## What you have to do
Of all the lines in these entries, count those that contain "rhombohedral" and give only the total.

[[ Input for this task, beginning ]]

At the DFT-r2SCAN level, AgCa₂Ga [Amm2, orthorhombic] shows a shear modulus G of 14.1 GPa, a tensile modulus of 37.7 GPa, a lateral contraction ratio ν of 0.33, a D_calc of 4.06 g/cc, a bulk modulus of 36.0 GPa and a universal anisotropy index A^U of 1.2.
According to DFT-r2SCAN, Mg₄Sn₂Sr [P4₂/mnm, tetragonal] has a shear modulus G of 24.4 GPa, a tensile modulus of 61.4 GPa, a lateral contraction ratio ν of 0.26, a D_calc of 3.81 g/cc, a bulk modulus of 42.1 GPa and a universal anisotropy index A^U of 0.34.
At the r²SCAN+rVV10 level, C₁₂H₁₂Na₂O₁₄Rb₂ [P1̄, triclinic] shows a shear modulus G of 13.0 GPa, a tensile modulus of 32.7 GPa, a lateral contraction ratio ν of 0.26, a D_calc of 2.21 g/cc, a bulk modulus of 18.2 GPa and a universal anisotropy index A^U of 6.1.
According to DFT-r2SCAN, LaTa2Ru2 [I4/mmm] has a shear modulus G of 34.5 GPa, a tensile modulus of 95.9 GPa, a lateral contraction ratio ν of 0.39, a D_calc of 11.2 g/cc, a bulk modulus of 141 GPa and a universal anisotropy index A^U of 0.81.
According to DFT-r2SCAN, FeAsP [Pmn21] has a shear modulus G of 145 GPa, a tensile modulus of 338 GPa, a lateral contraction ratio ν of 0.16, a D_calc of 6.50 g/cc, a bulk modulus of 165 GPa and a universal anisotropy index A^U of 0.42.
At the DFT-r2SCAN level, COSn₂Ti₄ [P3̄m1, trigonal] shows a shear modulus G of 74.5 GPa, a tensile modulus of 190 GPa, a lateral contraction ratio ν of 0.27, a D_calc of 6.42 g/cc, a bulk modulus of 140 GPa and a universal anisotropy index A^U of 0.23.
According to DFT-r2SCAN, Hf3RhPd2Ga3 [P-6] has a shear modulus G of 76.4 GPa, a tensile modulus of 198 GPa, a lateral contraction ratio ν of 0.30, a D_calc of 11.6 g/cc, a bulk modulus of 162 GPa and a universal anisotropy index A^U of 0.17.
According to r²SCAN+U, Cr₂GaInO₆ [R3, rhombohedral] has a shear modulus G of 103 GPa, a tensile modulus of 266 GPa, a lateral contraction ratio ν of 0.30, a D_calc of 6.14 g/cc, a bulk modulus of 215 GPa and a universal anisotropy index A^U of 0.07.
According to DFT-r2SCAN, Mg₃Pt [P6₃cm, hexagonal] has a shear modulus G of 28.1 GPa, a tensile modulus of 75.0 GPa, a lateral contraction ratio ν of 0.33, a D_calc of 5.92 g/cc, a bulk modulus of 75.7 GPa and a universal anisotropy index A^U of 0.19.
According to r²SCAN+rVV10, AsCaSbSrZn [Cmc2₁, orthorhombic] has a shear modulus G of 27.6 GPa, a tensile modulus of 69.1 GPa, a lateral contraction ratio ν of 0.25, a D_calc of 4.74 g/cc, a bulk modulus of 45.3 GPa and a universal anisotropy index A^U of 0.60.
According to DFT-r2SCAN, Ba2LaO3 [Immm] has a shear modulus G of 44.8 GPa, a tensile modulus of 115 GPa, a lateral contraction ratio ν of 0.28, a D_calc of 6.53 g/cc, a bulk modulus of 88.3 GPa and a universal anisotropy index A^U of 0.06.
At the DFT-r2SCAN level, CuLaS₃Sr [Pnma, orthorhombic] shows a shear modulus G of 37.5 GPa, a tensile modulus of 95.1 GPa, a lateral contraction ratio ν of 0.27, a D_calc of 4.77 g/cc, a bulk modulus of 68.2 GPa and a universal anisotropy index A^U of 0.16.
According to DFT-r2SCAN, AgO₈PdS₂ [C2/m, monoclinic] has a shear modulus G of 23.5 GPa, a tensile modulus of 61.4 GPa, a lateral contraction ratio ν of 0.31, a D_calc of 4.37 g/cc, a bulk modulus of 44.0 GPa and a universal anisotropy index A^U of 1.8.
According to DFT-r2SCAN, Nd₃Pt₂ [R3̄, rhombohedral] has a shear modulus G of 13.0 GPa, a tensile modulus of 36.7 GPa, a lateral contraction ratio ν of 0.42, a D_calc of 10.3 g/cc, a bulk modulus of 72.5 GPa and a universal anisotropy index A^U of 1.2.
At the DFT-r2SCAN level, CuPdZnZr [F4̄3m, cubic] shows a shear modulus G of 19.8 GPa, a tensile modulus of 56.8 GPa, a lateral contraction ratio ν of 0.43, a D_calc of 8.69 g/cc, a bulk modulus of 144 GPa and a universal anisotropy index A^U of 0.02.
At the DFT-r2SCAN level, Au₄Cu₅Ni [P4/mmm, tetragonal] shows a shear modulus G of 37.7 GPa, a tensile modulus of 105 GPa, a lateral contraction ratio ν of 0.39, a D_calc of 14 g/cc, a bulk modulus of 164 GPa and a universal anisotropy index A^U of 3.5.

[[ Input for this task, end ]]

## Expected answer
2